Exercise details => Please find all lines in the data that hold the string "thickness" and copy them.

Given material =>
{"compound": "(001) orthorhombic In3Te surface", "space_group": "#62", "system": "slab thickness = 9.7 Å", "method": "GGA-PBEsol", "mean distance to the nearest neighbour [Å]": 3.038, "distance between the film's outermost nuclei [Å]": 8.284, "shortest distance between two atoms [Å]": 2.942}
{"compound": "rhombohedral Zr3TaS8", "space_group": "#166", "system": "2D form, 2 layers thick", "method": "r2SCAN+D3(BJ)", "mean distance to the nearest neighbour [Å]": 2.505, "height between the outermost atoms [Å]": 8.935, "mean spacing of the layers [Å]": 5.960}
{"compound": "(110) tetragonal VPd surface", "space_group": "#123", "system": "slab thickness = 5.6 Å", "method": "GGA-PBEsol", "mean distance to the nearest neighbour [Å]": 2.564, "distance between the film's outermost nuclei [Å]": 3.744, "shortest distance between two atoms [Å]": 2.509}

Solution for this problem =>
{"compound": "(001) orthorhombic In3Te surface", "space_group": "#62", "system": "slab thickness = 9.7 Å", "method": "GGA-PBEsol", "mean distance to the nearest neighbour [Å]": 3.038, "distance between the film's outermost nuclei [Å]": 8.284, "shortest distance between two atoms [Å]": 2.942}
{"compound": "(110) tetragonal VPd surface", "space_group": "#123", "system": "slab thickness = 5.6 Å", "method": "GGA-PBEsol", "mean distance to the nearest neighbour [Å]": 2.564, "distance between the film's outermost nuclei [Å]": 3.744, "shortest distance between two atoms [Å]": 2.509}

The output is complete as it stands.